▶ _ACTIVITY_: Quote exactly, and only, the lines of the material below from the line with "35 %; bandwidth of hyperbolic dispersion 0.00 eV" through the line with "35 %; VLT (10 nm film) 27 %".
>>>
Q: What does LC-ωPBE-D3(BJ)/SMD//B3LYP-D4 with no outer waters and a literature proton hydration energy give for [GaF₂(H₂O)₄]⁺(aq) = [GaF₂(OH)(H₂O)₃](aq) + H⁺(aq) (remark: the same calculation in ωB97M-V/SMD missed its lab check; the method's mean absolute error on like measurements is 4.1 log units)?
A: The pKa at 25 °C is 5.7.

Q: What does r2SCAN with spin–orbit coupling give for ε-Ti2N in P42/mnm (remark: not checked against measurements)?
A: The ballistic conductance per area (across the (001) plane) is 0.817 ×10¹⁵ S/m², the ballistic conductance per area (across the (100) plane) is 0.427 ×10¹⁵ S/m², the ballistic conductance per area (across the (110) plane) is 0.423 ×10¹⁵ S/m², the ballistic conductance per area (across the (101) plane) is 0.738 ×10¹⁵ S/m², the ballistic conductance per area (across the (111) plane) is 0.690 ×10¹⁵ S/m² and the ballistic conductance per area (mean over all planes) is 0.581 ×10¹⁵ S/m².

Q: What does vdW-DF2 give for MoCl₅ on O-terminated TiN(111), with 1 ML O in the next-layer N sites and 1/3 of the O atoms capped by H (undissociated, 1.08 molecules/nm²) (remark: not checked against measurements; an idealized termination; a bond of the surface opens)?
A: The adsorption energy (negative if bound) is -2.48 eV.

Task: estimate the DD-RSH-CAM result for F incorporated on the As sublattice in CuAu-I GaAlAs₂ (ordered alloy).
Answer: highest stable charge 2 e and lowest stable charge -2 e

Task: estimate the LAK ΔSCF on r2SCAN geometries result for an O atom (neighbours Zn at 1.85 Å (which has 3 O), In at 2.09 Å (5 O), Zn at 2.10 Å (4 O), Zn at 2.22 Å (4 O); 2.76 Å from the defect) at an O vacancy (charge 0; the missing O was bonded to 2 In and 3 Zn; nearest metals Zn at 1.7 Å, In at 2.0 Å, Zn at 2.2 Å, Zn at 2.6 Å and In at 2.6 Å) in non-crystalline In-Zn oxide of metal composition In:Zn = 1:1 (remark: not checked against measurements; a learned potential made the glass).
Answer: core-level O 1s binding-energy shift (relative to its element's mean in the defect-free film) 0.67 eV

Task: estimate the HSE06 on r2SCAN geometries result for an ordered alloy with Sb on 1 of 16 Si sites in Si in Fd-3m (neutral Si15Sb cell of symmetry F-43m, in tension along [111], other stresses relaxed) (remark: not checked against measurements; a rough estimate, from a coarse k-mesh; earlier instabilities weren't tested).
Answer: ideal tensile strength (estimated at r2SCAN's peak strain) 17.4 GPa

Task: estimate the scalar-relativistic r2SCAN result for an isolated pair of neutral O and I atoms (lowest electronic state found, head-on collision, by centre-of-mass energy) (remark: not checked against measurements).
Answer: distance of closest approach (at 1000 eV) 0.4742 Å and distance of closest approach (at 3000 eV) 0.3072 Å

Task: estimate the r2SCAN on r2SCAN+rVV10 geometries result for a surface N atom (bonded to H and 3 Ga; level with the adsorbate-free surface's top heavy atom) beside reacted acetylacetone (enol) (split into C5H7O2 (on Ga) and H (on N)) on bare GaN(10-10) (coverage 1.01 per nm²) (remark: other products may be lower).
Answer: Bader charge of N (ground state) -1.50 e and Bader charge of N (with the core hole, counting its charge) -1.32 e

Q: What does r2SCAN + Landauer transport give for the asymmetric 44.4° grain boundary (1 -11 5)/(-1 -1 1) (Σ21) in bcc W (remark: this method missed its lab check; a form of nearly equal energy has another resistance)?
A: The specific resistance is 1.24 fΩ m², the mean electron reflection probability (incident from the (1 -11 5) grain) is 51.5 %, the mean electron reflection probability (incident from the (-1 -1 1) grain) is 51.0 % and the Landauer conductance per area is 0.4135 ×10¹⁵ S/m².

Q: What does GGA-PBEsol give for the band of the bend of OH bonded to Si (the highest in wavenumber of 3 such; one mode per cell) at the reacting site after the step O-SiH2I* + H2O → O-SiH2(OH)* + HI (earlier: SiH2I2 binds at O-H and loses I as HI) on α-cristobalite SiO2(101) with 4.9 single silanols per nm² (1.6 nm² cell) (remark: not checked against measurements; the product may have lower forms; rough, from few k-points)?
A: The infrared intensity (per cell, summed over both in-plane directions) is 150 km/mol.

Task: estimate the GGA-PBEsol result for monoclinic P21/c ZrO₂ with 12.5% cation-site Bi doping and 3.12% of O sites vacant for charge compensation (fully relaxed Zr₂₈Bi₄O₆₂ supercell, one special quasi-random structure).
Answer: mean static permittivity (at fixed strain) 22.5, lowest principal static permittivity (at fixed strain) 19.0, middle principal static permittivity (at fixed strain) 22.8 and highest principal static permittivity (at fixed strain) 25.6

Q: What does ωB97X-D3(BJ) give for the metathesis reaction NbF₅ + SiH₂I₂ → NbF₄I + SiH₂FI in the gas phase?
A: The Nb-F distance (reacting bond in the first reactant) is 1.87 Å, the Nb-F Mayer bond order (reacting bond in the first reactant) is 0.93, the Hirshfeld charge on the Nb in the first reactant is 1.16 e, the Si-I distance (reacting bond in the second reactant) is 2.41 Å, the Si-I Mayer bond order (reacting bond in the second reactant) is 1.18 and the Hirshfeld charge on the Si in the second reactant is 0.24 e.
<<<
>>>
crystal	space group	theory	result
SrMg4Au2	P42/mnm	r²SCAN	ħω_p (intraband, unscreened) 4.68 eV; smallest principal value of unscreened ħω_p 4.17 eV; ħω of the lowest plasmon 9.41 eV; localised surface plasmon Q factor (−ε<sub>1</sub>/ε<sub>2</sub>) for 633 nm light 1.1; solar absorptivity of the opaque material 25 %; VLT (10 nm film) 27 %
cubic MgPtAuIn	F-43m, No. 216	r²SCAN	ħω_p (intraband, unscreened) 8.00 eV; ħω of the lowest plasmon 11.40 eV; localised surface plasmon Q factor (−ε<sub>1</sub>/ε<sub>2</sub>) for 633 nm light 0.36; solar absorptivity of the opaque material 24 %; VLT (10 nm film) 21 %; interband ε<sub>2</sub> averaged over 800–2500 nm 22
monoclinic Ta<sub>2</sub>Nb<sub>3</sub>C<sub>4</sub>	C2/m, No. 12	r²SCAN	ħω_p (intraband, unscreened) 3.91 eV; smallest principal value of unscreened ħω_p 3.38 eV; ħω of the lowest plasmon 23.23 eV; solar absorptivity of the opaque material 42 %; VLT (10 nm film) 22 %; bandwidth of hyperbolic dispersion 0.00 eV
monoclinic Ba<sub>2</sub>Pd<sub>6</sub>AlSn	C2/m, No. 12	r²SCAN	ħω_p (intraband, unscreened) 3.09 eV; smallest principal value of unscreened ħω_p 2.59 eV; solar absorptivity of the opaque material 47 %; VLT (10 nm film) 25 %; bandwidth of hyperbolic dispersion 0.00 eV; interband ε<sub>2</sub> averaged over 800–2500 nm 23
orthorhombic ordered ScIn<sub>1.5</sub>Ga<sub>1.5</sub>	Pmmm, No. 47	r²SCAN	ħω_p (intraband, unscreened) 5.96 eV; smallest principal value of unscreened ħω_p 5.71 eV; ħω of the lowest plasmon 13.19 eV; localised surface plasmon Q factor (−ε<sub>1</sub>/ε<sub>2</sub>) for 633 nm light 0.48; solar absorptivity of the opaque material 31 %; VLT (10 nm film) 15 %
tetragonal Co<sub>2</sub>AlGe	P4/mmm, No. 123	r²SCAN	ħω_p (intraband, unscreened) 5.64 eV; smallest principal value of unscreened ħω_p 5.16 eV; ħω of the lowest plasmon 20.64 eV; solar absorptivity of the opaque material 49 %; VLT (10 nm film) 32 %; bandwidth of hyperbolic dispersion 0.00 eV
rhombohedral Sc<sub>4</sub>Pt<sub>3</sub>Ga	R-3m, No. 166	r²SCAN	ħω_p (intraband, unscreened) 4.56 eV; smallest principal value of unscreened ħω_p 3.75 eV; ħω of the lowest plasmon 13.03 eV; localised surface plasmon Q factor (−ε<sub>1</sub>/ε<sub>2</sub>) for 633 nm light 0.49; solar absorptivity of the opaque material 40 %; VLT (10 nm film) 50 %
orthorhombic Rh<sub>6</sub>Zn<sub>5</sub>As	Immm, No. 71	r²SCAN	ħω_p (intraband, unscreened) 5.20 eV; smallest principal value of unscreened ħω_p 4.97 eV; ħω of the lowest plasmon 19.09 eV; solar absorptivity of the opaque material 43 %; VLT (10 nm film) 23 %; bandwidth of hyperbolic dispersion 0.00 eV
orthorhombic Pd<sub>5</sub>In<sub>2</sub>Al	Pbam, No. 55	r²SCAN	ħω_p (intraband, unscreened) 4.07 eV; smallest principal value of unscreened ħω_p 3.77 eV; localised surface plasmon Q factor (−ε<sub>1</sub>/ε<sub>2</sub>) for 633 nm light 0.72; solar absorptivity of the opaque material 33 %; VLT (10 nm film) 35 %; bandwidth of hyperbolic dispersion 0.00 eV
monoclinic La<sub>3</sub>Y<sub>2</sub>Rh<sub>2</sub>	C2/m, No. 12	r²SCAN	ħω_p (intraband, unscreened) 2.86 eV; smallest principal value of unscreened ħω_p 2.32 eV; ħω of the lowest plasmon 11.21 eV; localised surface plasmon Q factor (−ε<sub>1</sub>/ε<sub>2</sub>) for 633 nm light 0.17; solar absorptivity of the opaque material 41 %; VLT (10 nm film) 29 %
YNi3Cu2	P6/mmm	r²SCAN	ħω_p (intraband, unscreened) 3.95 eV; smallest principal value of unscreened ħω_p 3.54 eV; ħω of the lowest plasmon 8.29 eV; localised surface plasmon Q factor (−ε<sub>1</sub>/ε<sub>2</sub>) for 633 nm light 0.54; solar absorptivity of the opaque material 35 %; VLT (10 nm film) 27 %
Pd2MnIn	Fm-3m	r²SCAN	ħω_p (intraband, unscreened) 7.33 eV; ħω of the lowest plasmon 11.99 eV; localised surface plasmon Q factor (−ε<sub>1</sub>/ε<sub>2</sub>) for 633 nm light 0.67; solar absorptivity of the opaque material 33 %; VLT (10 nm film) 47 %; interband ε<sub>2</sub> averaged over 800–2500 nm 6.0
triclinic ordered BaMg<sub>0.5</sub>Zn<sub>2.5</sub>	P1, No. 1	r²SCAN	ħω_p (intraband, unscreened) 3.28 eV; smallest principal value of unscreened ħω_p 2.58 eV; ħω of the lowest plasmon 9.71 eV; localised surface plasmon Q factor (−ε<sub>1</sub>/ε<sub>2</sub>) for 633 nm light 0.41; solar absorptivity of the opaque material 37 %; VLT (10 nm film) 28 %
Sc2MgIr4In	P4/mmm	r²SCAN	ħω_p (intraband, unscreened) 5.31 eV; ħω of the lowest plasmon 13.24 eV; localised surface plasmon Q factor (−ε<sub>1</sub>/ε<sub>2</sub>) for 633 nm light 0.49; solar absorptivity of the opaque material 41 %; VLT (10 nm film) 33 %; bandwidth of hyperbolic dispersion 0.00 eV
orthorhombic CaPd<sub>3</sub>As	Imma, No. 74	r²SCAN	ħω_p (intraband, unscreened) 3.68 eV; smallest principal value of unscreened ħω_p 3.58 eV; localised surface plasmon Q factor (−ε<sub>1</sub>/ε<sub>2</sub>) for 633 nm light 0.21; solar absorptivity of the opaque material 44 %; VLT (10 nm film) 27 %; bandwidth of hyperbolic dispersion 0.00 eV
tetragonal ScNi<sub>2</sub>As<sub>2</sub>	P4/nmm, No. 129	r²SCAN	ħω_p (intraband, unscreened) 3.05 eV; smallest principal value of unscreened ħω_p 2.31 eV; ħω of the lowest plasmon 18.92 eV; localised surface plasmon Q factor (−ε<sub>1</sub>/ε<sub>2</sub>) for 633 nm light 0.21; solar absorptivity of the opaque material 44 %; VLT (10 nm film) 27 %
<<<
▶ _WORKED SOLUTION_:
orthorhombic Pd<sub>5</sub>In<sub>2</sub>Al	Pbam, No. 55	r²SCAN	ħω_p (intraband, unscreened) 4.07 eV; smallest principal value of unscreened ħω_p 3.77 eV; localised surface plasmon Q factor (−ε<sub>1</sub>/ε<sub>2</sub>) for 633 nm light 0.72; solar absorptivity of the opaque material 33 %; VLT (10 nm film) 35 %; bandwidth of hyperbolic dispersion 0.00 eV
monoclinic La<sub>3</sub>Y<sub>2</sub>Rh<sub>2</sub>	C2/m, No. 12	r²SCAN	ħω_p (intraband, unscreened) 2.86 eV; smallest principal value of unscreened ħω_p 2.32 eV; ħω of the lowest plasmon 11.21 eV; localised surface plasmon Q factor (−ε<sub>1</sub>/ε<sub>2</sub>) for 633 nm light 0.17; solar absorptivity of the opaque material 41 %; VLT (10 nm film) 29 %
YNi3Cu2	P6/mmm	r²SCAN	ħω_p (intraband, unscreened) 3.95 eV; smallest principal value of unscreened ħω_p 3.54 eV; ħω of the lowest plasmon 8.29 eV; localised surface plasmon Q factor (−ε<sub>1</sub>/ε<sub>2</sub>) for 633 nm light 0.54; solar absorptivity of the opaque material 35 %; VLT (10 nm film) 27 %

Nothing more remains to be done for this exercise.